**Activity**
From the line that includes "of 544.0 eV." to the closing line of the data, please transcribe every line exactly and add nothing.

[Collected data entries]
*** Block opens ***

Simulation summary

We ran optB88-vdW//r2SCAN+rVV10 on the reaction [C6H17N2Si]* + HfCp(NMe2)3 → NMe2* + [C6H17N2Si]Hf(C5H5)(NMe2)2* (HfCp(NMe2)3 = (cyclopentadienyl)tris(dimethylamido)hafnium) at a full inhibitor layer of bis(dimethylamino)dimethylsilane (bound by SiMe2(NMe2)2 → SiC6H17N2* + ½ H2; 1.9 per nm²) on bare Ru(0001) (1.57 nm² cell) (remark: not checked against measurements; a structure isn't fully relaxed; from a constrained structure, not a true saddle) and found that its ΔE‡ relative to the separated reactants is 2.51 eV and its activation barrier relative to the adsorbed state is 3.46 eV.
When the reaction [C4H12NSi]* + Mo(cht)(CO)3 → [C4H12NSi]Mo(cht)(CO)2* + CO (Mo(cht)(CO)3 = tricarbonyl(cycloheptatriene)molybdenum) at a full inhibitor layer of bis(dimethylamino)dimethylsilane (bound by SiMe2(NMe2)2 + H* → SiC4H12N* + C2H7N; 2.1 per nm²), less one molecule per cell, on OH-terminated amorphous SiO₂ (4.1 OH nm⁻²) (1.45 nm² supercell) is calculated with r2SCAN+rVV10 (remark: not checked against measurements; a lower path may exist; from a constrained structure, not a true saddle; one patch of a glass that a learned potential made; the constraint may raise the top; the reference layer relaxed to a lower form; the slab has a lower form), the ΔE‡ relative to the separated reactants is 1.15 eV and the activation barrier relative to the adsorbed state is 1.96 eV.
We ran rev-vdW-DF2//r2SCAN+rVV10 on the reaction [C5H9O2]* + HfCp(NMe2)3 → NMe2* + [C5H9O2]Hf(C5H5)(NMe2)2* (HfCp(NMe2)3 = (cyclopentadienyl)tris(dimethylamido)hafnium) at a full inhibitor layer of pivalic acid (bound by tBuCOOH + OH* → C5H9O2* + H2O; 3.3 per nm²) on amorphous HfO2 with 6.7 OH per nm² (1.19 nm² cell) (remark: not checked against measurements; from a constrained structure, not a true saddle; one patch of a glass that a learned potential made) and found that its ΔE‡ relative to the separated reactants is 2.50 eV and its activation barrier relative to the adsorbed state is 3.10 eV.
When the reaction MoCl5 → MoCl4* + Cl* at a full inhibitor layer of 1,2-ethanedithiol (bound by ethanedithiol → C2H4* + 2 S* + H2; 2.0 per nm²), less one molecule per cell, on bare tungsten(110) (1.48 nm² supercell) is calculated with optB88-vdW//r2SCAN+rVV10 (remark: not checked against measurements; the inhibitors move aside, over an unknown barrier), the ΔE‡ relative to the separated reactants is -4.63 eV, the activation barrier relative to the adsorbed state is 0.36 eV, the TS energy on the inhibited surface relative to that on the uninhibited surface, each at its best site is 1.36 eV and the reaction energy to the adsorbed products, relative to the separated reactants is -5.70 eV.
We ran r2SCAN+rVV10 on the reaction [C6H6N]* + WCl5 → Cl* + [C6H6N]WCl4 at a full inhibitor layer of aniline (bound by aniline → C6H6N* + ½ H2; 4.5 per nm²) on clean TiN(100) (1.78 nm² supercell) (remark: not checked against measurements; an inhibitor lifts off the surface, over an unknown barrier; from a constrained structure, not a true saddle) and found that its ΔE‡ relative to the separated reactants is -1.71 eV.
We ran HSE06-D3(BJ)//r2SCAN+rVV10 on the reaction O-[C3H9Si]* + Hf(NMe2)4 → O-Hf(NMe2)3* + [C3H9Si]NMe2 (Hf(NMe2)4 = tetrakis(dimethylamido)hafnium) at a full inhibitor layer of (dimethylamino)trimethylsilane (bound by SiMe3(NMe2) + H* → SiC3H9* + C2H7N; 2.0 per nm²) on β-Si₃N₄(0001) surface with OH and NH densities of 6.0 and 6.0 nm⁻², respectively (1.50 nm² supercell) (remark: not checked against measurements; from a constrained structure, not a true saddle; the slab has a lower form) and found that its ΔE‡ relative to the separated reactants is 1.94 eV and its activation barrier relative to the adsorbed state is 2.53 eV.
When the reaction O-H* + Mo(NMe2)4 → O-Mo(NMe2)3* + HNMe2 (Mo(NMe2)4 = tetrakis(dimethylamido)molybdenum) at a full inhibitor layer of bis(dimethylamino)dimethylsilane (bound by SiMe2(NMe2)2 + H* → SiC4H12N* + C2H7N; 1.8 per nm²), less one molecule per cell, on OH-terminated amorphous Al₂O₃ (7.2 OH nm⁻²) (1.11 nm² supercell) is calculated with rev-vdW-DF2//r2SCAN+rVV10 (remark: not checked against measurements; an unconfirmed saddle; one patch of a glass that a learned potential made; the slab has a lower form), the ΔE‡ relative to the separated reactants is -0.53 eV and the TS energy on the inhibited surface relative to that on the uninhibited surface, each at its best site is 0.36 eV.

DFT results

At the r2SCAN with a full core hole level, an O atom (neighbours Ga at 1.83 Å (which has 4 O), Ga at 1.87 Å (5 O), Ga at 2.19 Å (5 O)) in glassy Ga2O3 (defect-free, quenched sample 3, 1 eV broadening, energy scale calibrated to ZnO's measured peak) (remark: such values missed their lab check; a learned potential made the glass) shows an O K-edge XAS peak position (5th of 6 peaks) of 545.4 eV and an O K-edge XAS peak position (6th of 6 peaks) of 547.3 eV.

According to r2SCAN with a full core hole, an O atom (neighbours In at 2.06 Å (which has 6 O), In at 2.07 Å (5 O), In at 2.09 Å (5 O)) in melt-quenched amorphous InGaZnO4 (quench rate 3 K/ps) (defect-free, quenched sample 2, 1 eV broadening, energy scale calibrated to ZnO's measured peak) (remark: such values missed their lab check; a learned potential made the glass) has an O K-edge XAS peak position (5th of 5 peaks) of 545.3 eV.

At the LAK with a full core hole on r2SCAN geometries level, an O atom (neighbours Ga at 1.85 Å (which has 4 O), In at 2.16 Å (6 O), In at 2.16 Å (5 O); 2.09 Å from the defect) at an O vacancy (charge +2; the missing O was bonded to 2 In and 1 Ga; nearest metals In at 2.1 Å, In at 2.2 Å, Ga at 2.2 Å, In at 3.2 Å and In at 3.9 Å) in a-In–Ga–Zn–O with cation ratio In:Ga:Zn = 4:1:1 (1 eV broadening, energy scale calibrated to ZnO's measured peak) (remark: such values missed their lab check; a learned potential made the glass) shows an O K-edge XAS peak position (5th of 5 peaks) of 545.4 eV.

According to LAK with a full core hole on r2SCAN geometries, an O atom (neighbours Zn at 2.06 Å (which has 4 O), In at 2.14 Å (6 O), In at 2.15 Å (6 O), In at 2.20 Å (5 O)) in a-In–Ga–Zn–O with cation ratio In:Ga:Zn = 4:2:3 (defect-free, quenched sample 1, 1 eV broadening, energy scale calibrated to ZnO's measured peak) (remark: such values missed their lab check; a learned potential made the glass) has an O K-edge XAS peak position (5th of 5 peaks) of 544.4 eV.

According to r2SCAN with half a core hole, an O atom (neighbours Zn at 1.96 Å (which has 4 O), Zn at 1.99 Å (4 O), In at 2.05 Å (5 O); 3.53 Å from the defect) at an O vacancy (charge 0; the missing O was bonded to 2 In and 1 Ga; nearest metals Ga at 1.5 Å, In at 1.8 Å, Zn at 3.2 Å, In at 3.3 Å and Zn at 3.4 Å) in amorphous In-Ga-Zn oxide (In:Ga:Zn = 5:1:6) (1 eV broadening, energy scale calibrated to ZnO's measured peak) (remark: such values missed their lab check; a learned potential made the glass; includes a lasting rearrangement of the glass) has an O K-edge XAS peak position (5th of 5 peaks) of 544.8 eV.

According to r2SCAN with half a core hole, an O atom (neighbours Zn at 1.92 Å (which has 4 O), In at 2.07 Å (6 O), In at 2.11 Å (6 O)) in a-In–Ga–Zn–O with cation ratio In:Ga:Zn = 10:1:1 (defect-free, quenched sample 3, 1 eV broadening, energy scale calibrated to ZnO's measured peak) (remark: such values missed their lab check; a learned potential made the glass) has an O K-edge XAS peak position (5th of 5 peaks) of 543.2 eV.

According to LAK with a full core hole on r2SCAN geometries, an O atom (neighbours Ga at 1.84 Å (which has 4 O), Ga at 1.93 Å (5 O), Zn at 2.04 Å (5 O)) in a-In–Ga–Zn–O with cation ratio In:Ga:Zn = 1:3:2 (defect-free, quenched sample 1, 1 eV broadening, energy scale calibrated to ZnO's measured peak) (remark: such values missed their lab check; a learned potential made the glass) has an O K-edge XAS peak position (5th of 5 peaks) of 543.5 eV.

According to LAK with a full core hole on r2SCAN geometries, an O atom (neighbours Zn at 2.01 Å (which has 4 O), In at 2.10 Å (5 O), Zn at 2.10 Å (5 O), In at 2.17 Å (5 O)) in a-In–Ga–Zn–O with cation ratio In:Ga:Zn = 1:1:4 (defect-free, quenched sample 3, 1 eV broadening, energy scale calibrated to ZnO's measured peak) (remark: such values missed their lab check; a learned potential made the glass) has an O K-edge XAS peak position (5th of 5 peaks) of 544.9 eV.

According to LAK with a full core hole on r2SCAN geometries, an O atom (neighbours In at 2.06 Å (which has 4 O), In at 2.21 Å (4 O), In at 2.24 Å (5 O); 2.84 Å from the defect) at an O vacancy (charge 0; the missing O was bonded to 3 In; nearest metals In at 1.7 Å, In at 2.0 Å, In at 2.6 Å, In at 3.8 Å and In at 3.8 Å) in glassy In2O3 (1 eV broadening, energy scale calibrated to ZnO's measured peak) (remark: such values missed their lab check; a learned potential made the glass; it may ionize in a larger cell) has an O K-edge XAS peak position (5th of 6 peaks) of 542.5 eV and an O K-edge XAS peak position (6th of 6 peaks) of 546.7 eV.

At the r2SCAN with a full core hole level, an O atom (neighbours Zn at 2.02 Å (which has 4 O), Zn at 2.04 Å (4 O), In at 2.18 Å (5 O), In at 2.21 Å (6 O)) in amorphous In-Ga-Zn oxide (In:Ga:Zn = 5:1:3) (defect-free, quenched sample 3, 1 eV broadening, energy scale calibrated to ZnO's measured peak) (remark: such values missed their lab check; a learned potential made the glass) shows an O K-edge XAS peak position (5th of 5 peaks) of 547.2 eV.

According to LAK with a full core hole on r2SCAN geometries, an O atom (neighbours Ga at 1.82 Å (which has 4 O), Zn at 1.90 Å (4 O), Ga at 2.06 Å (5 O)) in a-In–Ga–Zn–O with cation ratio In:Ga:Zn = 1:3:6 (defect-free, quenched sample 3, 1 eV broadening, energy scale calibrated to ZnO's measured peak) (remark: such values missed their lab check; a learned potential made the glass) has an O K-edge XAS peak position (5th of 5 peaks) of 544.0 eV.

At the r2SCAN with half a core hole level, an O atom (neighbours Ga at 1.86 Å (which has 5 O), Zn at 1.91 Å (4 O), In at 2.06 Å (5 O); 2.53 Å from the defect) at an O vacancy (charge +2; the missing O was bonded to 1 In and 2 Ga; nearest metals In at 1.8 Å, Ga at 1.9 Å, Ga at 2.2 Å, Ga at 3.5 Å and Zn at 3.7 Å) in amorphous In-Ga-Zn oxide (In:Ga:Zn = 1:2:1) (1 eV broadening, energy scale calibrated to ZnO's measured peak) (remark: such values missed their lab check; a learned potential made the glass; includes a lasting rearrangement of the glass) shows an O K-edge XAS peak position (5th of 6 peaks) of 543.7 eV and an O K-edge XAS peak position (6th of 6 peaks) of 547.2 eV.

*** Block closes ***

**Response area**
According to LAK with a full core hole on r2SCAN geometries, an O atom (neighbours Ga at 1.82 Å (which has 4 O), Zn at 1.90 Å (4 O), Ga at 2.06 Å (5 O)) in a-In–Ga–Zn–O with cation ratio In:Ga:Zn = 1:3:6 (defect-free, quenched sample 3, 1 eV broadening, energy scale calibrated to ZnO's measured peak) (remark: such values missed their lab check; a learned potential made the glass) has an O K-edge XAS peak position (5th of 5 peaks) of 544.0 eV.

At the r2SCAN with half a core hole level, an O atom (neighbours Ga at 1.86 Å (which has 5 O), Zn at 1.91 Å (4 O), In at 2.06 Å (5 O); 2.53 Å from the defect) at an O vacancy (charge +2; the missing O was bonded to 1 In and 2 Ga; nearest metals In at 1.8 Å, Ga at 1.9 Å, Ga at 2.2 Å, Ga at 3.5 Å and Zn at 3.7 Å) in amorphous In-Ga-Zn oxide (In:Ga:Zn = 1:2:1) (1 eV broadening, energy scale calibrated to ZnO's measured peak) (remark: such values missed their lab check; a learned potential made the glass; includes a lasting rearrangement of the glass) shows an O K-edge XAS peak position (5th of 6 peaks) of 543.7 eV and an O K-edge XAS peak position (6th of 6 peaks) of 547.2 eV.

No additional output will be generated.